__Your instructions__. A verbatim copy of the entries is the required answer.

__Data records__.
- - - - - - -
Calculated properties

crystal & symmetry & functional & result \\
\hline
orthorhombic CsLi2Cd2F7 & Imm2 & HSE & computed band gap 5.62 eV \\
tetragonal NbRuRhSn & I-4m2 & r²SCAN & electrons per atom (filled shells, Sn 5s) 1.2; band centre from the Fermi level (filled shells, Sn 5s) -9.14 eV; electrons per atom (filled shells, Sn 5p) 2.7; band centre from the Fermi level (filled shells, Sn 5p) -4.43 eV \\
TmAg2In & Fm-3m & r²SCAN & absorption of a small sphere in water (400 to 700 nm) 18 μm²/μm³; absorption of a small sphere in water (700 to 1350 nm) 5.9 μm²/μm³ \\
YTi2Nb & P4/mmm & r²SCAN & volume 21.1 Å³/atom \\
tetragonal Sr3Fe2RhO9 & P4/mmm & r²SCAN+U & magnetic moment 0.67 μB/atom \\
trigonal CrV2Se4S2 & P3m1 & r²SCAN with spin–orbit coupling & magnetic anisotropy constant -0.74 MJ/m³; magnetic anisotropy energy -0.28 meV per magnetic atom \\
rhombohedral BaAl2Sb2 & R-3m & r²SCAN+rVV10 & resistivity times mean free path along worst axis 857 ×10⁻¹⁶ Ω m² \\
hexagonal La6PtGa2 & P-62m & r²SCAN & formation energy -0.61 eV/atom \\
monoclinic C6H6N2O4 & Pc & r²SCAN+rVV10 shifted to the HSE06 gap & refractive index at 589 nm (at 6° from a) 1.69; refractive index at 589 nm (along b) 1.69; refractive index at 589 nm (nearly perpendicular to the ab plane) 1.91 \\
monoclinic Ag2HgI3Br & Cm & r²SCAN+rVV10 & energy above hull 23 meV/atom; cohesive energy 2.17 eV/atom; density 5.93 g/cm³; formation energy with spin-orbit coupling -0.313 eV/atom \\
orthorhombic Li2Se2O7 & Pnma & r²SCAN shifted to the HSE06 gap & refractive index at long wavelengths 1.67; electronic permittivity 2.80; refractive index at 589 nm 1.69; birefringence at long wavelengths 0.012; birefringence at 589 nm 0.011; Abbe number 46 \\
YAgZn4 & P6/mmm & r²SCAN & states at the Fermi level 0.42 per eV per atom \\
trigonal CsMnPuF6 & P312 & r²SCAN+U & volume 21.9 Å³/atom \\
tetragonal Eu2Be2GeO7 & P-421m & r²SCAN & hole mass (in the ab plane) 26 m_e; hole mass (along c) 42 m_e \\
Au2GeBi & R3m & r²SCAN & width of hyperbolic range 0.00 eV; mean interband ε2 from 800 to 2500 nm 58 \\
tetragonal CaIn2Ga2 & I4/mmm & r²SCAN & states at the Fermi level 0.24 per eV per atom \\
triclinic RbSiSe3 & P-1 & r²SCAN+rVV10 & electrons per atom (filled shells, Rb 4p) 6.0; band centre from the valence band top (filled shells, Rb 4p) -10.42 eV; electrons per atom (filled shells, Si 3p) 2.3; electrons per atom (filled shells, Se 4p) 4.5; band centre from the valence band top (filled shells, Se 4p) -2.18 eV \\
Zr3BP & Cmcm & r²SCAN & formation energy -0.99 eV/atom \\
monoclinic NaEuO2 & C2/c & r²SCAN & magnetisation 1.21 T; spin polarisation at Fermi level 100 % \\
monoclinic YRhSi & P21/c & r²SCAN & colour CIELAB (L*) 74; colour CIELAB (a*) 1; colour CIELAB (b*) -1; colour CIELAB (C*) 2 \\
orthorhombic Zr6Au5In & Immm & r²SCAN & electrons per atom (filled shells, In 5p) 2.6; band centre from the Fermi level (filled shells, In 5p) -2.72 eV \\
Sn3TeSe8 & R-3m & HSE & computed least direct gap 1.19 eV; computed band gap with spin-orbit coupling 0.30 eV; computed least direct gap with spin-orbit coupling 1.08 eV \\
triclinic C14H10O2 & P-1 & r²SCAN+rVV10 & mean Bader basin volume (C) 10.0 Å³; mean Bader basin volume (H) 6.5 Å³; mean Bader basin volume (O) 16.1 Å³ \\
triclinic BaZn2(BO3)2 & P-1 & r²SCAN & bulk modulus 79 GPa \\
triclinic Ra2V3HP6O22 & P-1 & r²SCAN+U & formation energy -2.68 eV/atom \\
Ba2Au3Ge5 & Ibam & r²SCAN & formation energy -0.50 eV/atom \\
Y5Rh6Zn & Immm & r²SCAN & field gradient Vzz (Zn) 1.31 ×10²¹ V/m²; field gradient's asymmetry (Zn) 0.41; quadrupole coupling size (Zn) 3.86 MHz; highest NQR line (Zn) 1.12 MHz \\
tetragonal HfFe2Pd9 & P4/mmm & r²SCAN & states at the Fermi level per eV per atom of its element (Hf 5d) 0.29; states at the Fermi level per eV per atom of its element (Fe 3d) 0.31; states at the Fermi level per eV per atom of its element (Pd 4d) 0.30 \\
monoclinic Pd2Pt3Cu & C2/c & r²SCAN & resistivity times mean free path along worst axis 11.8 ×10⁻¹⁶ Ω m² \\
tetragonal Na2ZnGeS4 & I-4 & HSE & computed least direct gap 3.65 eV; computed band gap with spin-orbit coupling 3.65 eV \\
tetragonal ScRh2Ge2 & I4/mmm & r²SCAN & electrons per atom (filled shells, Ge 4p) 2.9; band centre from the Fermi level (filled shells, Ge 4p) -4.12 eV \\
C14 HoMg2 & - & r²SCAN & resistivity times mean free path along worst axis 18.1 ×10⁻¹⁶ Ω m² \\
- - - - - - -
__Finished task__.
Calculated properties

crystal & symmetry & functional & result \\
\hline
orthorhombic CsLi2Cd2F7 & Imm2 & HSE & computed band gap 5.62 eV \\
tetragonal NbRuRhSn & I-4m2 & r²SCAN & electrons per atom (filled shells, Sn 5s) 1.2; band centre from the Fermi level (filled shells, Sn 5s) -9.14 eV; electrons per atom (filled shells, Sn 5p) 2.7; band centre from the Fermi level (filled shells, Sn 5p) -4.43 eV \\
TmAg2In & Fm-3m & r²SCAN & absorption of a small sphere in water (400 to 700 nm) 18 μm²/μm³; absorption of a small sphere in water (700 to 1350 nm) 5.9 μm²/μm³ \\
YTi2Nb & P4/mmm & r²SCAN & volume 21.1 Å³/atom \\
tetragonal Sr3Fe2RhO9 & P4/mmm & r²SCAN+U & magnetic moment 0.67 μB/atom \\
trigonal CrV2Se4S2 & P3m1 & r²SCAN with spin–orbit coupling & magnetic anisotropy constant -0.74 MJ/m³; magnetic anisotropy energy -0.28 meV per magnetic atom \\
rhombohedral BaAl2Sb2 & R-3m & r²SCAN+rVV10 & resistivity times mean free path along worst axis 857 ×10⁻¹⁶ Ω m² \\
hexagonal La6PtGa2 & P-62m & r²SCAN & formation energy -0.61 eV/atom \\
monoclinic C6H6N2O4 & Pc & r²SCAN+rVV10 shifted to the HSE06 gap & refractive index at 589 nm (at 6° from a) 1.69; refractive index at 589 nm (along b) 1.69; refractive index at 589 nm (nearly perpendicular to the ab plane) 1.91 \\
monoclinic Ag2HgI3Br & Cm & r²SCAN+rVV10 & energy above hull 23 meV/atom; cohesive energy 2.17 eV/atom; density 5.93 g/cm³; formation energy with spin-orbit coupling -0.313 eV/atom \\
orthorhombic Li2Se2O7 & Pnma & r²SCAN shifted to the HSE06 gap & refractive index at long wavelengths 1.67; electronic permittivity 2.80; refractive index at 589 nm 1.69; birefringence at long wavelengths 0.012; birefringence at 589 nm 0.011; Abbe number 46 \\
YAgZn4 & P6/mmm & r²SCAN & states at the Fermi level 0.42 per eV per atom \\
trigonal CsMnPuF6 & P312 & r²SCAN+U & volume 21.9 Å³/atom \\
tetragonal Eu2Be2GeO7 & P-421m & r²SCAN & hole mass (in the ab plane) 26 m_e; hole mass (along c) 42 m_e \\
Au2GeBi & R3m & r²SCAN & width of hyperbolic range 0.00 eV; mean interband ε2 from 800 to 2500 nm 58 \\
tetragonal CaIn2Ga2 & I4/mmm & r²SCAN & states at the Fermi level 0.24 per eV per atom \\
triclinic RbSiSe3 & P-1 & r²SCAN+rVV10 & electrons per atom (filled shells, Rb 4p) 6.0; band centre from the valence band top (filled shells, Rb 4p) -10.42 eV; electrons per atom (filled shells, Si 3p) 2.3; electrons per atom (filled shells, Se 4p) 4.5; band centre from the valence band top (filled shells, Se 4p) -2.18 eV \\
Zr3BP & Cmcm & r²SCAN & formation energy -0.99 eV/atom \\
monoclinic NaEuO2 & C2/c & r²SCAN & magnetisation 1.21 T; spin polarisation at Fermi level 100 % \\
monoclinic YRhSi & P21/c & r²SCAN & colour CIELAB (L*) 74; colour CIELAB (a*) 1; colour CIELAB (b*) -1; colour CIELAB (C*) 2 \\
orthorhombic Zr6Au5In & Immm & r²SCAN & electrons per atom (filled shells, In 5p) 2.6; band centre from the Fermi level (filled shells, In 5p) -2.72 eV \\
Sn3TeSe8 & R-3m & HSE & computed least direct gap 1.19 eV; computed band gap with spin-orbit coupling 0.30 eV; computed least direct gap with spin-orbit coupling 1.08 eV \\
triclinic C14H10O2 & P-1 & r²SCAN+rVV10 & mean Bader basin volume (C) 10.0 Å³; mean Bader basin volume (H) 6.5 Å³; mean Bader basin volume (O) 16.1 Å³ \\
triclinic BaZn2(BO3)2 & P-1 & r²SCAN & bulk modulus 79 GPa \\
triclinic Ra2V3HP6O22 & P-1 & r²SCAN+U & formation energy -2.68 eV/atom \\
Ba2Au3Ge5 & Ibam & r²SCAN & formation energy -0.50 eV/atom \\
Y5Rh6Zn & Immm & r²SCAN & field gradient Vzz (Zn) 1.31 ×10²¹ V/m²; field gradient's asymmetry (Zn) 0.41; quadrupole coupling size (Zn) 3.86 MHz; highest NQR line (Zn) 1.12 MHz \\
tetragonal HfFe2Pd9 & P4/mmm & r²SCAN & states at the Fermi level per eV per atom of its element (Hf 5d) 0.29; states at the Fermi level per eV per atom of its element (Fe 3d) 0.31; states at the Fermi level per eV per atom of its element (Pd 4d) 0.30 \\
monoclinic Pd2Pt3Cu & C2/c & r²SCAN & resistivity times mean free path along worst axis 11.8 ×10⁻¹⁶ Ω m² \\
tetragonal Na2ZnGeS4 & I-4 & HSE & computed least direct gap 3.65 eV; computed band gap with spin-orbit coupling 3.65 eV \\
tetragonal ScRh2Ge2 & I4/mmm & r²SCAN & electrons per atom (filled shells, Ge 4p) 2.9; band centre from the Fermi level (filled shells, Ge 4p) -4.12 eV \\
C14 HoMg2 & - & r²SCAN & resistivity times mean free path along worst axis 18.1 ×10⁻¹⁶ Ω m² \\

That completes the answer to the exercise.